## WHAT IS EXPECTED
Only reproduce the lines from the line containing "LDA & - & 0.01 & - \\" onward, exactly, through the final line of the data below.

## WORKING DATA
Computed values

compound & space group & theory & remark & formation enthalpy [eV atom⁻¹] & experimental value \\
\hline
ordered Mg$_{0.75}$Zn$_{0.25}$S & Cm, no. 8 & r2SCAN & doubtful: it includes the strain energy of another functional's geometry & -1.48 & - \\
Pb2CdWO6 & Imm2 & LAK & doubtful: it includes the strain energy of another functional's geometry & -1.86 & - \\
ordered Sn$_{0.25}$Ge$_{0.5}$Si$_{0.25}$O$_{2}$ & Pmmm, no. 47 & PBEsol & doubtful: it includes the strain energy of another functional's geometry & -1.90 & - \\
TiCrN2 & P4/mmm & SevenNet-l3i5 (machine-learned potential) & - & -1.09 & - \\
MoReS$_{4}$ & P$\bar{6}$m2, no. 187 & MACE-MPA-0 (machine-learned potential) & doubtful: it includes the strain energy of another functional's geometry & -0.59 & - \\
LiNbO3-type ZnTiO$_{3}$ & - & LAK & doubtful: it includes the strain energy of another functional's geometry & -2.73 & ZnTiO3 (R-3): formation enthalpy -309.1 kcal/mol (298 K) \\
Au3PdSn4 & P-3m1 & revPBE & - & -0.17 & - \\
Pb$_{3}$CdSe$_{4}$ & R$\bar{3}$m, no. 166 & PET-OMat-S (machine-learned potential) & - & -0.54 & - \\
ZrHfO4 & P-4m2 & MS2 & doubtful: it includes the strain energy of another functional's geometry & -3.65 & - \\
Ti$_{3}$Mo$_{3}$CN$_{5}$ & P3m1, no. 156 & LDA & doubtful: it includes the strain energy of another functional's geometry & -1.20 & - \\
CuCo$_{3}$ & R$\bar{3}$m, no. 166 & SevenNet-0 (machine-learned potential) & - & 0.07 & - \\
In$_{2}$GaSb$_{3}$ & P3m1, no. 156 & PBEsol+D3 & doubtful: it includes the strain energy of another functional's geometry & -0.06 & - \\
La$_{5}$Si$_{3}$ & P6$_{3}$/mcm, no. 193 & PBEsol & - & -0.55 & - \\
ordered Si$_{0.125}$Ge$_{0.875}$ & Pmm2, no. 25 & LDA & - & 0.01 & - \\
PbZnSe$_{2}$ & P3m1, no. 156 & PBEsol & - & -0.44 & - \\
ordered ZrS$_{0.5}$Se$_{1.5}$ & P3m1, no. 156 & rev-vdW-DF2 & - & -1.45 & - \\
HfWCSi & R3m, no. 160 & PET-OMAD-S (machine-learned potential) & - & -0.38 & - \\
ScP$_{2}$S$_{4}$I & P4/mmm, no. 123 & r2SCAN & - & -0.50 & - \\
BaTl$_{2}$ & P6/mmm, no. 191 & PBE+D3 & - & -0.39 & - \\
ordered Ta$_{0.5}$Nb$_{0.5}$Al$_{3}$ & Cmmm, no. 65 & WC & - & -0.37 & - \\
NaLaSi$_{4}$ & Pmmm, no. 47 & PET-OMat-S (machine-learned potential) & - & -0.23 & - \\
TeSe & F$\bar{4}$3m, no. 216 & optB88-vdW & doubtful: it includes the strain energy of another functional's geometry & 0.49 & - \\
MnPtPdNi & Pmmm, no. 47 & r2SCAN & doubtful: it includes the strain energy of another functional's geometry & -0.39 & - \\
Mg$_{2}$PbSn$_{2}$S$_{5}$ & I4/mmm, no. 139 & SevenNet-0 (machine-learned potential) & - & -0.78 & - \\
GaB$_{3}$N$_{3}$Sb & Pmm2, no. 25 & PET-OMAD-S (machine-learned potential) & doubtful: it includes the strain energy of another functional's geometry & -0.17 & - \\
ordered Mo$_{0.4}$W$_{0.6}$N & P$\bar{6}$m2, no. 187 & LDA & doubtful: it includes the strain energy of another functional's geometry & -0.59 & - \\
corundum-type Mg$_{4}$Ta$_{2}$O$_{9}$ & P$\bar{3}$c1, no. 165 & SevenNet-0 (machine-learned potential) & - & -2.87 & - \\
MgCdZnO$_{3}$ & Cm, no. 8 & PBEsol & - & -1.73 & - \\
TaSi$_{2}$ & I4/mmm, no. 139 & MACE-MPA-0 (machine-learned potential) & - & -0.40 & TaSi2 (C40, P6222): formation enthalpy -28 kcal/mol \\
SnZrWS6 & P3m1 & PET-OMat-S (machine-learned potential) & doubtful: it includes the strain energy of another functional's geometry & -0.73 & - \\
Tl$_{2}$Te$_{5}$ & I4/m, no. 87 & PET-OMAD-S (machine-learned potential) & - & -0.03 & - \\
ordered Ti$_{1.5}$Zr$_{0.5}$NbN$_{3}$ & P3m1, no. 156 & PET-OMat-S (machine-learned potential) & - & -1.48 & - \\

## ANSWER FOR THE TASK
ordered Si$_{0.125}$Ge$_{0.875}$ & Pmm2, no. 25 & LDA & - & 0.01 & - \\
PbZnSe$_{2}$ & P3m1, no. 156 & PBEsol & - & -0.44 & - \\
ordered ZrS$_{0.5}$Se$_{1.5}$ & P3m1, no. 156 & rev-vdW-DF2 & - & -1.45 & - \\
HfWCSi & R3m, no. 160 & PET-OMAD-S (machine-learned potential) & - & -0.38 & - \\
ScP$_{2}$S$_{4}$I & P4/mmm, no. 123 & r2SCAN & - & -0.50 & - \\
BaTl$_{2}$ & P6/mmm, no. 191 & PBE+D3 & - & -0.39 & - \\
ordered Ta$_{0.5}$Nb$_{0.5}$Al$_{3}$ & Cmmm, no. 65 & WC & - & -0.37 & - \\
NaLaSi$_{4}$ & Pmmm, no. 47 & PET-OMat-S (machine-learned potential) & - & -0.23 & - \\
TeSe & F$\bar{4}$3m, no. 216 & optB88-vdW & doubtful: it includes the strain energy of another functional's geometry & 0.49 & - \\
MnPtPdNi & Pmmm, no. 47 & r2SCAN & doubtful: it includes the strain energy of another functional's geometry & -0.39 & - \\
Mg$_{2}$PbSn$_{2}$S$_{5}$ & I4/mmm, no. 139 & SevenNet-0 (machine-learned potential) & - & -0.78 & - \\
GaB$_{3}$N$_{3}$Sb & Pmm2, no. 25 & PET-OMAD-S (machine-learned potential) & doubtful: it includes the strain energy of another functional's geometry & -0.17 & - \\
ordered Mo$_{0.4}$W$_{0.6}$N & P$\bar{6}$m2, no. 187 & LDA & doubtful: it includes the strain energy of another functional's geometry & -0.59 & - \\
corundum-type Mg$_{4}$Ta$_{2}$O$_{9}$ & P$\bar{3}$c1, no. 165 & SevenNet-0 (machine-learned potential) & - & -2.87 & - \\
MgCdZnO$_{3}$ & Cm, no. 8 & PBEsol & - & -1.73 & - \\
TaSi$_{2}$ & I4/mmm, no. 139 & MACE-MPA-0 (machine-learned potential) & - & -0.40 & TaSi2 (C40, P6222): formation enthalpy -28 kcal/mol \\
SnZrWS6 & P3m1 & PET-OMat-S (machine-learned potential) & doubtful: it includes the strain energy of another functional's geometry & -0.73 & - \\
Tl$_{2}$Te$_{5}$ & I4/m, no. 87 & PET-OMAD-S (machine-learned potential) & - & -0.03 & - \\
ordered Ti$_{1.5}$Zr$_{0.5}$NbN$_{3}$ & P3m1, no. 156 & PET-OMat-S (machine-learned potential) & - & -1.48 & - \\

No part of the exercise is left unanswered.